▶ _What is expected_:
Copy each of the records exactly.

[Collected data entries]
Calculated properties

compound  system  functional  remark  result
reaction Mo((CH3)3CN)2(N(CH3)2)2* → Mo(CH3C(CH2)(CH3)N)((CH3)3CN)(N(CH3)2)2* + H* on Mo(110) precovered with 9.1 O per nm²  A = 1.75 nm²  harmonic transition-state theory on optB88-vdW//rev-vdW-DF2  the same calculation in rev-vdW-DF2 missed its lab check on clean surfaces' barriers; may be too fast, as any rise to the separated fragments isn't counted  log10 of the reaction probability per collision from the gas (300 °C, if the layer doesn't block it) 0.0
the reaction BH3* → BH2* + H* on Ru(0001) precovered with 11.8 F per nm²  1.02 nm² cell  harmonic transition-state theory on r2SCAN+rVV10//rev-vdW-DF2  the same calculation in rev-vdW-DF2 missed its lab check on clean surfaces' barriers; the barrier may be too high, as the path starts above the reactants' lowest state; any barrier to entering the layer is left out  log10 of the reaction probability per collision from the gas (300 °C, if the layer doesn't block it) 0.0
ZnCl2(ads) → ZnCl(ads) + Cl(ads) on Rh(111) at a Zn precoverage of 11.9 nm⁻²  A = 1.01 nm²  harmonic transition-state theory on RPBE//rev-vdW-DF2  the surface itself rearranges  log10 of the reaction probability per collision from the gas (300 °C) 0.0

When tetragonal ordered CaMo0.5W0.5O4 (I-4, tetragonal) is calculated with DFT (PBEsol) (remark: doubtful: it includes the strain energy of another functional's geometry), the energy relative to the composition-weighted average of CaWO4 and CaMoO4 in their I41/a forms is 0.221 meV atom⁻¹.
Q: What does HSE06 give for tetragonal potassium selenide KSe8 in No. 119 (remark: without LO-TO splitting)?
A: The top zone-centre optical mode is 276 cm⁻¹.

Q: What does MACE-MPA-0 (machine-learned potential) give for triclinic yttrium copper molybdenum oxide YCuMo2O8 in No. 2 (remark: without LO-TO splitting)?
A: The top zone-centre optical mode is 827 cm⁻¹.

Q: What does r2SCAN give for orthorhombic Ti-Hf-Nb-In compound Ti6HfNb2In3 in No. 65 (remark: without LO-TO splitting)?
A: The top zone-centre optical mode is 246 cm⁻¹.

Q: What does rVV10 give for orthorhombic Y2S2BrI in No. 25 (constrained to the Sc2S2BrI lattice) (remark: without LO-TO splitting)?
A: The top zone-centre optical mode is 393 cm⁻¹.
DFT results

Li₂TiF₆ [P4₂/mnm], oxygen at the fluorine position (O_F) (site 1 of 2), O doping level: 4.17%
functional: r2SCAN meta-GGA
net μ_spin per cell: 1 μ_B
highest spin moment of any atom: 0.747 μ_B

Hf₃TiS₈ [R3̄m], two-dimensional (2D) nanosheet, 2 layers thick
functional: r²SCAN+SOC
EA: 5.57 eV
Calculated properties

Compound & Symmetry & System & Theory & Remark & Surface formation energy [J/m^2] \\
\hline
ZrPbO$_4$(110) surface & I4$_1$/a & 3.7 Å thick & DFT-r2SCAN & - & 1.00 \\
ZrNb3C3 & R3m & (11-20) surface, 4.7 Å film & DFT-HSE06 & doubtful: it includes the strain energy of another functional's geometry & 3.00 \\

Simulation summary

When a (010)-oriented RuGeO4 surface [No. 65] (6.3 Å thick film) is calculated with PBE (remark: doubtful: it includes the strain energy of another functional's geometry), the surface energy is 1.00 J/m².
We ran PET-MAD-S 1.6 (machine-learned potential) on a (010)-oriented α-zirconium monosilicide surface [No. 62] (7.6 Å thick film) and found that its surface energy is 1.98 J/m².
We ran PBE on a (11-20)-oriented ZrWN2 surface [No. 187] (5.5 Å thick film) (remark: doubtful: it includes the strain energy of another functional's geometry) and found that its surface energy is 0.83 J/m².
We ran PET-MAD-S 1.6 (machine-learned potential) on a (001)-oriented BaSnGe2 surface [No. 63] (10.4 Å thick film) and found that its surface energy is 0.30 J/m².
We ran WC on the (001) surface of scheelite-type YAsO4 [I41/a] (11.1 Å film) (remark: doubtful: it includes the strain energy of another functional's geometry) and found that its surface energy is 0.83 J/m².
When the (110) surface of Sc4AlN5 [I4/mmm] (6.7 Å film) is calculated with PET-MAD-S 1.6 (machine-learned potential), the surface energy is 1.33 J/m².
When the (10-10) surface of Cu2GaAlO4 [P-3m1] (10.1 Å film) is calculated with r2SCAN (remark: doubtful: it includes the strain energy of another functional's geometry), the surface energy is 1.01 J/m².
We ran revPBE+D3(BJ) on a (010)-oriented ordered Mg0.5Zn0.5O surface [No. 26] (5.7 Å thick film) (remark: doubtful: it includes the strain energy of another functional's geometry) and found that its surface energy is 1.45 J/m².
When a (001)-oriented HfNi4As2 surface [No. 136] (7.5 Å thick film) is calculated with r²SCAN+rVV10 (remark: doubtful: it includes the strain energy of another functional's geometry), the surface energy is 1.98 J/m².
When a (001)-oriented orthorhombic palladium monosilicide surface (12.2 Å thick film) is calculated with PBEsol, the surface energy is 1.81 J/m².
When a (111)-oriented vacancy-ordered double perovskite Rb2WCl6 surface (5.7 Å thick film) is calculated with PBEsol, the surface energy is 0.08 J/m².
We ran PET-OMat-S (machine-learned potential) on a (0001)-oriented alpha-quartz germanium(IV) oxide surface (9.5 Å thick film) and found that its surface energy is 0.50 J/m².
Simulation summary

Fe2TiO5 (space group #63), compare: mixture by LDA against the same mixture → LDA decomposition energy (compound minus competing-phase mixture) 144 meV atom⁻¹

▶ _Answer area_:
Calculated properties

compound  system  functional  remark  result
reaction Mo((CH3)3CN)2(N(CH3)2)2* → Mo(CH3C(CH2)(CH3)N)((CH3)3CN)(N(CH3)2)2* + H* on Mo(110) precovered with 9.1 O per nm²  A = 1.75 nm²  harmonic transition-state theory on optB88-vdW//rev-vdW-DF2  the same calculation in rev-vdW-DF2 missed its lab check on clean surfaces' barriers; may be too fast, as any rise to the separated fragments isn't counted  log10 of the reaction probability per collision from the gas (300 °C, if the layer doesn't block it) 0.0
the reaction BH3* → BH2* + H* on Ru(0001) precovered with 11.8 F per nm²  1.02 nm² cell  harmonic transition-state theory on r2SCAN+rVV10//rev-vdW-DF2  the same calculation in rev-vdW-DF2 missed its lab check on clean surfaces' barriers; the barrier may be too high, as the path starts above the reactants' lowest state; any barrier to entering the layer is left out  log10 of the reaction probability per collision from the gas (300 °C, if the layer doesn't block it) 0.0
ZnCl2(ads) → ZnCl(ads) + Cl(ads) on Rh(111) at a Zn precoverage of 11.9 nm⁻²  A = 1.01 nm²  harmonic transition-state theory on RPBE//rev-vdW-DF2  the surface itself rearranges  log10 of the reaction probability per collision from the gas (300 °C) 0.0

When tetragonal ordered CaMo0.5W0.5O4 (I-4, tetragonal) is calculated with DFT (PBEsol) (remark: doubtful: it includes the strain energy of another functional's geometry), the energy relative to the composition-weighted average of CaWO4 and CaMoO4 in their I41/a forms is 0.221 meV atom⁻¹.
Q: What does HSE06 give for tetragonal potassium selenide KSe8 in No. 119 (remark: without LO-TO splitting)?
A: The top zone-centre optical mode is 276 cm⁻¹.

Q: What does MACE-MPA-0 (machine-learned potential) give for triclinic yttrium copper molybdenum oxide YCuMo2O8 in No. 2 (remark: without LO-TO splitting)?
A: The top zone-centre optical mode is 827 cm⁻¹.

Q: What does r2SCAN give for orthorhombic Ti-Hf-Nb-In compound Ti6HfNb2In3 in No. 65 (remark: without LO-TO splitting)?
A: The top zone-centre optical mode is 246 cm⁻¹.

Q: What does rVV10 give for orthorhombic Y2S2BrI in No. 25 (constrained to the Sc2S2BrI lattice) (remark: without LO-TO splitting)?
A: The top zone-centre optical mode is 393 cm⁻¹.
DFT results

Li₂TiF₆ [P4₂/mnm], oxygen at the fluorine position (O_F) (site 1 of 2), O doping level: 4.17%
functional: r2SCAN meta-GGA
net μ_spin per cell: 1 μ_B
highest spin moment of any atom: 0.747 μ_B

Hf₃TiS₈ [R3̄m], two-dimensional (2D) nanosheet, 2 layers thick
functional: r²SCAN+SOC
EA: 5.57 eV
Calculated properties

Compound & Symmetry & System & Theory & Remark & Surface formation energy [J/m^2] \\
\hline
ZrPbO$_4$(110) surface & I4$_1$/a & 3.7 Å thick & DFT-r2SCAN & - & 1.00 \\
ZrNb3C3 & R3m & (11-20) surface, 4.7 Å film & DFT-HSE06 & doubtful: it includes the strain energy of another functional's geometry & 3.00 \\

Simulation summary

When a (010)-oriented RuGeO4 surface [No. 65] (6.3 Å thick film) is calculated with PBE (remark: doubtful: it includes the strain energy of another functional's geometry), the surface energy is 1.00 J/m².
We ran PET-MAD-S 1.6 (machine-learned potential) on a (010)-oriented α-zirconium monosilicide surface [No. 62] (7.6 Å thick film) and found that its surface energy is 1.98 J/m².
We ran PBE on a (11-20)-oriented ZrWN2 surface [No. 187] (5.5 Å thick film) (remark: doubtful: it includes the strain energy of another functional's geometry) and found that its surface energy is 0.83 J/m².
We ran PET-MAD-S 1.6 (machine-learned potential) on a (001)-oriented BaSnGe2 surface [No. 63] (10.4 Å thick film) and found that its surface energy is 0.30 J/m².
We ran WC on the (001) surface of scheelite-type YAsO4 [I41/a] (11.1 Å film) (remark: doubtful: it includes the strain energy of another functional's geometry) and found that its surface energy is 0.83 J/m².
When the (110) surface of Sc4AlN5 [I4/mmm] (6.7 Å film) is calculated with PET-MAD-S 1.6 (machine-learned potential), the surface energy is 1.33 J/m².
When the (10-10) surface of Cu2GaAlO4 [P-3m1] (10.1 Å film) is calculated with r2SCAN (remark: doubtful: it includes the strain energy of another functional's geometry), the surface energy is 1.01 J/m².
We ran revPBE+D3(BJ) on a (010)-oriented ordered Mg0.5Zn0.5O surface [No. 26] (5.7 Å thick film) (remark: doubtful: it includes the strain energy of another functional's geometry) and found that its surface energy is 1.45 J/m².
When a (001)-oriented HfNi4As2 surface [No. 136] (7.5 Å thick film) is calculated with r²SCAN+rVV10 (remark: doubtful: it includes the strain energy of another functional's geometry), the surface energy is 1.98 J/m².
When a (001)-oriented orthorhombic palladium monosilicide surface (12.2 Å thick film) is calculated with PBEsol, the surface energy is 1.81 J/m².
When a (111)-oriented vacancy-ordered double perovskite Rb2WCl6 surface (5.7 Å thick film) is calculated with PBEsol, the surface energy is 0.08 J/m².
We ran PET-OMat-S (machine-learned potential) on a (0001)-oriented alpha-quartz germanium(IV) oxide surface (9.5 Å thick film) and found that its surface energy is 0.50 J/m².
Simulation summary

Fe2TiO5 (space group #63), compare: mixture by LDA against the same mixture → LDA decomposition energy (compound minus competing-phase mixture) 144 meV atom⁻¹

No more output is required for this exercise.